Print the lines in the listing below that fall between the line with "P 2.618 12.715 8.03" and the line with "P 3.746 1.392 14.252", those two lines included, exactly as they stand and with nothing else.
######
Relaxed structures: Fm-3m TiN(100) on P21/c Ba3P14(011)

12 cells of TiN(100) on 1 of Ba3P14(011), with [03-1] along [100]; the film is strained by +4.3% and −4.5% in the plane and +0.4% along its normal. The learned potential PET-MAD placed the film on the substrate, for up to three pairs of terminations. DFT then relaxed up to 6 Å on each side of the interface, with the rest of the substrate held and the rest of the film rigid, and the same atoms of each slab alone.

The interface (18 Ba, 72 N, 84 P and 72 Ti atoms), relaxed in r2SCAN+rVV10:
246
Lattice="6.5364 0 0 -0.0787 16.3874 0 0 0 51.84" pbc="T T F"
P 4.071 11.385 6.632
P 2.618 12.715 7.44
Ba 1.802 9.456 8.103
P 5.427 11.335 8.343
P 5.768 13.468 8.726
P 3.735 14.065 8.831
P 0.5 6.123 9.17
P 2.545 6.594 9.668
P 2.622 12.314 9.725
P 4.075 10.745 9.984
P 5.818 7.809 10.071
Ba 1.182 15.764 10.107
P 5.298 1.695 10.546
P 6.01 5.808 11.133
P 0.719 9.046 11.106
Ba 3.244 4.07 11.649
P 2.201 7.535 11.631
Ba 6.396 12.137 11.698
P 4.102 0.326 11.772
P 0.238 2.201 12.031
P 5.551 15.292 12.412
P 0.911 6.112 12.704
P 0.51 0.304 13.279
Ba 5.051 8.326 13.443
P 3.471 12.188 13.444
P 2.025 13.774 13.496
P 3.746 1.392 13.662
P 5.771 1.986 14.07
P 2.464 10.351 14.201
P 3.962 5.451 14.549
P 0.439 10.898 14.67
P 0.8 13.013 15.15
Ba 4.478 15.013 15.404
P 2.562 6.705 15.611
P 3.739 11.548 15.623
Ba 1.822 3.24 15.831
P 5.5 5.24 16.085
P 5.862 7.355 16.565
P 2.339 12.802 16.686
P 3.837 7.902 17.033
P 0.529 16.267 17.165
P 2.633 0.473 17.573
P 4.275 4.479 17.738
P 2.829 6.065 17.791
Ba 1.25 9.927 17.792
P 5.869 1.562 17.956
P 5.333 12.089 18.498
P 0.733 2.911 18.894
P 6.058 16.008 19.135
P 2.271 1.482 19.493
Ba 6.458 6.084 19.576
Ba 3.15 14.278 19.576
P 4.108 10.687 19.659
P 0.243 12.548 20.017
P 5.646 9.258 20.259
P 1.046 0.08 20.654
P 0.51 10.607 21.197
Ba 5.13 2.242 21.36
P 3.55 6.104 21.361
P 2.104 7.689 21.414
P 3.746 11.695 21.579
P 5.771 12.289 21.988
P 2.543 4.266 22.119
P 3.962 15.754 22.467
P 0.517 4.813 22.588
P 0.879 6.929 23.067
Ba 4.557 8.928 23.321
P 2.64 0.621 23.529
P 3.818 5.464 23.541
Ba 1.822 13.543 23.749
P 5.5 15.543 24.002
P 5.94 1.271 24.482
P 2.417 6.717 24.603
P 3.915 1.818 24.951
P 0.608 10.183 25.082
P 2.633 10.776 25.49
Ba 1.328 3.843 25.709
P 4.275 14.782 25.656
P 2.829 16.368 25.709
P 5.876 11.887 25.843
P 5.486 6.085 26.507
P 0.735 13.289 26.717
P 6.143 9.99 27.122
Ba 6.514 0.035 27.434
P 2.275 11.879 27.365
Ba 3.122 8.106 27.529
P 4.189 4.653 27.555
P 5.684 3.136 28.068
P 0.384 6.373 28.085
P 1.088 10.517 28.608
P 2.506 1.252 29.001
Ba 5.109 12.789 29.017
P 0.597 4.341 29.113
P 3.86 5.581 29.529
P 3.796 16.093 29.607
P 5.902 6.04 30.05
P 0.934 0.793 30.482
P 0.568 15.002 30.456
P 2.629 14.422 30.565
Ba 4.704 2.783 31.093
P 3.602 15.951 31.902
P 2.124 1.065 32.245
N 4.643 4.334 34.44
N 5.731 1.611 34.469
N 0.831 5.704 34.506
N 3.545 7.076 34.504
N 6.262 8.436 34.505
N 2.444 9.802 34.505
N 5.163 11.167 34.498
N 1.344 12.531 34.506
N 4.056 13.882 34.53
N 0.236 15.251 34.532
Ti 1.104 0.889 34.605
N 1.93 3.006 34.584
Ti 4.853 15.931 34.629
N 3.044 0.239 34.662
Ti 3.818 2.284 34.708
Ti 0.033 3.677 34.692
Ti 2.741 5.037 34.684
Ti 5.456 6.392 34.669
Ti 1.631 7.747 34.679
Ti 4.348 9.107 34.68
Ti 0.535 10.487 34.68
Ti 3.258 11.851 34.684
Ti 5.978 13.231 34.682
Ti 2.144 14.561 34.686
Ti 3.02 0.241 36.704
N 1.117 0.926 36.676
Ti 5.753 1.59 36.678
N 3.84 2.291 36.677
Ti 1.914 2.958 36.704
N 0.014 3.656 36.661
Ti 4.644 4.337 36.689
N 2.738 5.023 36.661
Ti 0.831 5.712 36.698
N 5.455 6.388 36.653
Ti 3.549 7.077 36.694
N 1.636 7.755 36.659
Ti 6.263 8.439 36.693
N 4.352 9.118 36.658
Ti 2.442 9.802 36.693
N 0.534 10.485 36.658
Ti 5.159 11.159 36.694
N 3.252 11.851 36.66
Ti 1.341 12.529 36.697
N 5.971 13.221 36.66
Ti 4.062 13.905 36.697
N 2.147 14.575 36.667
Ti 0.246 15.293 36.694
N 4.863 15.945 36.659
N 3.033 0.242 38.825
Ti 1.118 0.922 38.773
N 5.748 1.609 38.811
Ti 3.84 2.296 38.762
N 1.93 2.973 38.82
Ti 0.021 3.66 38.757
N 4.648 4.341 38.811
Ti 2.741 5.03 38.757
N 0.828 5.706 38.815
Ti 5.453 6.384 38.754
N 3.545 7.073 38.814
Ti 1.633 7.749 38.755
N 6.262 8.436 38.813
Ti 4.353 9.119 38.755
N 2.443 9.801 38.813
Ti 0.534 10.489 38.753
N 5.161 11.167 38.813
Ti 3.252 11.851 38.755
N 1.342 12.535 38.815
Ti 5.966 13.212 38.758
N 4.059 13.9 38.816
Ti 2.147 14.58 38.762
N 0.236 15.263 38.816
Ti 4.867 15.947 38.77
Ti 3.033 0.243 40.923
N 1.125 0.927 40.891
Ti 5.75 1.609 40.923
N 3.842 2.293 40.891
Ti 1.93 2.975 40.923
N 0.023 3.658 40.891
Ti 4.647 4.34 40.923
N 2.74 5.024 40.891
Ti 0.828 5.706 40.923
N 5.457 6.39 40.891
Ti 3.545 7.071 40.923
N 1.637 7.755 40.891
Ti 6.262 8.437 40.923
N 4.354 9.121 40.891
Ti 2.442 9.803 40.923
N 0.535 10.486 40.891
Ti 5.159 11.168 40.923
N 3.252 11.852 40.891
Ti 1.34 12.534 40.923
N 5.968 13.218 40.891
Ti 4.057 13.899 40.923
N 2.149 14.583 40.891
Ti 0.237 15.265 40.923
N 4.866 15.949 40.891
N 3.034 0.243 43.026
Ti 1.122 0.925 43.004
N 5.75 1.609 43.026
Ti 3.839 2.291 43.004
N 1.931 2.974 43.026
Ti 0.019 3.656 43.004
N 4.648 4.34 43.026
Ti 2.736 5.022 43.004
N 0.829 5.705 43.026
Ti 5.453 6.388 43.004
N 3.545 7.071 43.026
Ti 1.634 7.753 43.004
N 6.262 8.437 43.026
Ti 4.351 9.119 43.004
N 2.443 9.802 43.026
Ti 0.531 10.484 43.004
N 5.16 11.168 43.026
Ti 3.248 11.85 43.004
N 1.34 12.533 43.026
Ti 5.965 13.216 43.004
N 4.057 13.899 43.026
Ti 2.146 14.581 43.004
N 0.238 15.265 43.026
Ti 4.863 15.947 43.004
Ti 3.033 0.24 45.01
Ti 5.749 1.606 45.01
Ti 1.93 2.972 45.01
Ti 4.647 4.337 45.01
Ti 0.827 5.703 45.01
Ti 3.544 7.069 45.01
Ti 6.261 8.434 45.01
Ti 2.442 9.8 45.01
Ti 5.159 11.165 45.01
Ti 1.339 12.531 45.01
Ti 4.056 13.897 45.01
Ti 0.237 15.262 45.01
N 1.127 0.929 45.202
N 3.844 2.295 45.202
N 0.024 3.661 45.202
N 2.741 5.026 45.202
N 5.458 6.392 45.202
N 1.639 7.757 45.202
N 4.355 9.123 45.202
N 0.536 10.489 45.202
N 3.253 11.854 45.202
N 5.97 13.22 45.202
N 2.15 14.585 45.202
N 4.867 15.951 45.202

The slab of P21/c Ba3P14(011) alone (18 Ba and 84 P atoms), relaxed in r2SCAN+rVV10:
102
Lattice="6.5364 0 0 -0.0787 16.3874 0 0 0 40.32" pbc="T T F"
P 4.071 11.385 7.222
P 2.618 12.715 8.03
Ba 1.802 9.456 8.692
P 5.427 11.335 8.932
P 5.768 13.468 9.316
P 3.735 14.065 9.42
P 0.5 6.123 9.759
P 2.545 6.594 10.257
P 2.622 12.314 10.315
P 4.075 10.745 10.573
P 5.818 7.809 10.661
Ba 1.182 15.764 10.697
P 5.298 1.695 11.135
P 6.01 5.808 11.723
P 0.719 9.046 11.695
Ba 3.244 4.07 12.239
P 2.201 7.535 12.221
Ba 6.396 12.137 12.288
P 4.102 0.326 12.362
P 0.238 2.201 12.621
P 5.551 15.292 13.001
P 0.911 6.112 13.294
P 0.51 0.304 13.869
Ba 5.051 8.326 14.032
P 3.471 12.188 14.033
P 2.025 13.774 14.086
P 3.746 1.392 14.252
P 5.771 1.986 14.66
P 2.464 10.351 14.791
P 3.962 5.451 15.139
P 0.439 10.898 15.26
P 0.8 13.013 15.739
Ba 4.478 15.013 15.993
P 2.562 6.705 16.201
P 3.739 11.548 16.213
Ba 1.822 3.24 16.421
P 5.5 5.24 16.674
P 5.862 7.355 17.154
P 2.339 12.802 17.275
P 3.837 7.902 17.623
P 0.529 16.267 17.754
P 2.633 0.473 18.162
P 4.275 4.479 18.328
P 2.829 6.065 18.381
Ba 1.25 9.927 18.381
P 5.869 1.562 18.545
P 5.333 12.089 19.088
P 0.733 2.911 19.483
P 6.058 16.008 19.725
P 2.271 1.482 20.083
Ba 6.458 6.084 20.166
P 4.108 10.687 20.249
Ba 3.15 14.278 20.166
P 0.243 12.548 20.606
P 5.646 9.258 20.848
P 1.046 0.08 21.243
P 0.51 10.607 21.786
Ba 5.13 2.242 21.95
P 3.55 6.104 21.951
P 2.104 7.689 22.003
P 3.746 11.695 22.169
P 5.771 12.289 22.577
P 2.543 4.266 22.709
P 3.962 15.754 23.056
P 0.517 4.813 23.177
P 0.879 6.929 23.657
Ba 4.557 8.928 23.911
P 2.64 0.621 24.118
P 3.818 5.464 24.13
Ba 1.822 13.543 24.338
P 5.5 15.543 24.592
P 5.94 1.271 25.072
P 2.417 6.717 25.193
P 3.915 1.818 25.54
P 0.608 10.183 25.672
P 2.633 10.776 26.08
P 4.275 14.782 26.245
Ba 1.328 3.843 26.299
P 2.829 16.368 26.298
P 5.882 11.896 26.427
P 5.45 6.066 27.039
P 0.745 13.29 27.306
P 6.138 10.002 27.703
P 2.276 11.874 27.956
Ba 6.511 0.055 28.065
P 4.162 4.636 28.108
Ba 3.116 8.1 28.108
P 5.671 3.14 28.637
P 0.342 6.39 28.615
P 1.078 10.514 29.189
Ba 5.105 12.846 29.613
P 2.315 1.407 29.747
P 0.563 4.373 29.675
P 3.677 16.217 30.019
P 3.824 5.573 30.07
P 5.861 6.065 30.577
P 2.558 14.484 30.929
P 0.512 15.082 31.038
P 0.945 0.841 31.391
Ba 4.559 2.693 31.622
P 3.67 15.841 32.33
P 2.288 0.799 33.107

The strained slab of Fm-3m TiN(100) alone (72 N and 72 Ti atoms), relaxed in r2SCAN+rVV10:
144
Lattice="6.5364 0 0 -0.0787 16.3874 0 0 0 24" pbc="T T F"
N 3.04 0.247 6.661
N 5.757 1.613 6.661
N 1.937 2.978 6.661
N 4.654 4.344 6.661
N 0.835 5.71 6.661
N 3.552 7.075 6.661
N 6.268 8.441 6.661
N 2.449 9.806 6.661
N 5.166 11.172 6.661
N 1.346 12.538 6.661
N 4.063 13.903 6.661
N 0.244 15.269 6.661
Ti 1.13 0.93 6.84
Ti 3.847 2.296 6.84
Ti 0.027 3.661 6.84
Ti 2.744 5.026 6.84
Ti 5.461 6.392 6.84
Ti 1.641 7.758 6.84
Ti 4.359 9.123 6.84
Ti 0.539 10.489 6.84
Ti 3.256 11.854 6.84
Ti 5.973 13.22 6.84
Ti 2.153 14.585 6.84
Ti 4.87 15.952 6.84
N 1.13 0.931 8.816
N 3.847 2.296 8.816
N 0.027 3.661 8.816
N 2.744 5.027 8.816
N 5.461 6.394 8.816
N 1.642 7.759 8.816
N 4.358 9.123 8.816
N 0.539 10.49 8.816
N 3.256 11.856 8.816
N 5.973 13.221 8.816
N 2.154 14.586 8.816
N 4.871 15.952 8.816
Ti 3.039 0.247 8.852
Ti 5.756 1.612 8.852
Ti 1.937 2.98 8.852
Ti 4.655 4.347 8.852
Ti 0.834 5.71 8.852
Ti 3.551 7.074 8.852
Ti 6.269 8.442 8.852
Ti 2.45 9.808 8.852
Ti 5.166 11.172 8.852
Ti 1.346 12.538 8.852
Ti 4.064 13.905 8.852
Ti 0.245 15.271 8.852
Ti 1.129 0.93 10.907
Ti 3.847 2.296 10.907
Ti 0.028 3.662 10.907
Ti 2.745 5.027 10.907
Ti 5.461 6.393 10.907
Ti 1.642 7.759 10.907
Ti 4.359 9.125 10.907
Ti 0.539 10.489 10.907
Ti 3.256 11.854 10.907
Ti 5.973 13.221 10.907
Ti 2.154 14.587 10.907
Ti 4.871 15.953 10.907
N 3.04 0.248 10.971
N 5.757 1.614 10.971
N 1.937 2.979 10.971
N 4.654 4.345 10.971
N 0.835 5.711 10.971
N 3.552 7.076 10.971
N 6.269 8.441 10.971
N 2.449 9.807 10.971
N 5.166 11.173 10.971
N 1.346 12.538 10.971
N 4.064 13.904 10.971
N 0.244 15.27 10.971
N 1.131 0.932 13.045
N 3.848 2.298 13.045
N 0.029 3.663 13.045
N 2.746 5.029 13.045
N 5.463 6.394 13.045
N 1.643 7.76 13.045
N 4.36 9.126 13.045
N 0.541 10.491 13.045
N 3.258 11.857 13.045
N 5.975 13.223 13.045
N 2.155 14.588 13.045
N 4.872 15.954 13.045
Ti 3.039 0.248 13.076
Ti 5.756 1.614 13.076
Ti 1.937 2.979 13.076
Ti 4.653 4.345 13.076
Ti 0.834 5.711 13.076
Ti 3.551 7.076 13.076
Ti 6.268 8.442 13.076
Ti 2.448 9.807 13.076
Ti 5.165 11.173 13.076
Ti 1.346 12.539 13.076
Ti 4.063 13.904 13.076
Ti 0.243 15.27 13.076
N 3.04 0.248 15.18
Ti 1.128 0.93 15.158
N 5.757 1.613 15.18
Ti 3.845 2.296 15.158
N 1.937 2.979 15.18
Ti 0.025 3.661 15.158
N 4.654 4.345 15.18
Ti 2.742 5.027 15.158
N 0.835 5.71 15.18
Ti 5.459 6.392 15.158
N 3.552 7.076 15.18
Ti 1.64 7.758 15.158
N 6.269 8.441 15.18
Ti 4.357 9.124 15.158
N 2.449 9.807 15.18
Ti 0.537 10.489 15.158
N 5.166 11.173 15.18
Ti 3.254 11.855 15.158
N 1.347 12.538 15.18
Ti 5.971 13.22 15.158
N 4.064 13.904 15.18
Ti 2.152 14.586 15.158
N 0.244 15.27 15.18
Ti 4.869 15.952 15.158
Ti 3.039 0.245 17.163
Ti 5.755 1.611 17.163
Ti 1.936 2.977 17.163
Ti 4.653 4.342 17.163
Ti 0.834 5.708 17.163
Ti 3.55 7.073 17.163
Ti 6.268 8.439 17.163
Ti 2.448 9.805 17.163
Ti 5.165 11.17 17.163
Ti 1.345 12.536 17.163
Ti 4.062 13.901 17.163
Ti 0.243 15.267 17.163
N 1.133 0.934 17.355
N 3.85 2.3 17.355
N 0.03 3.665 17.355
N 2.747 5.031 17.355
N 5.464 6.397 17.355
N 1.645 7.762 17.355
N 4.361 9.128 17.355
N 0.542 10.493 17.355
N 3.259 11.859 17.355
N 5.976 13.225 17.355
N 2.156 14.59 17.355
N 4.873 15.956 17.355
######
● RESPONSE:
P 2.618 12.715 8.03
Ba 1.802 9.456 8.692
P 5.427 11.335 8.932
P 5.768 13.468 9.316
P 3.735 14.065 9.42
P 0.5 6.123 9.759
P 2.545 6.594 10.257
P 2.622 12.314 10.315
P 4.075 10.745 10.573
P 5.818 7.809 10.661
Ba 1.182 15.764 10.697
P 5.298 1.695 11.135
P 6.01 5.808 11.723
P 0.719 9.046 11.695
Ba 3.244 4.07 12.239
P 2.201 7.535 12.221
Ba 6.396 12.137 12.288
P 4.102 0.326 12.362
P 0.238 2.201 12.621
P 5.551 15.292 13.001
P 0.911 6.112 13.294
P 0.51 0.304 13.869
Ba 5.051 8.326 14.032
P 3.471 12.188 14.033
P 2.025 13.774 14.086
P 3.746 1.392 14.252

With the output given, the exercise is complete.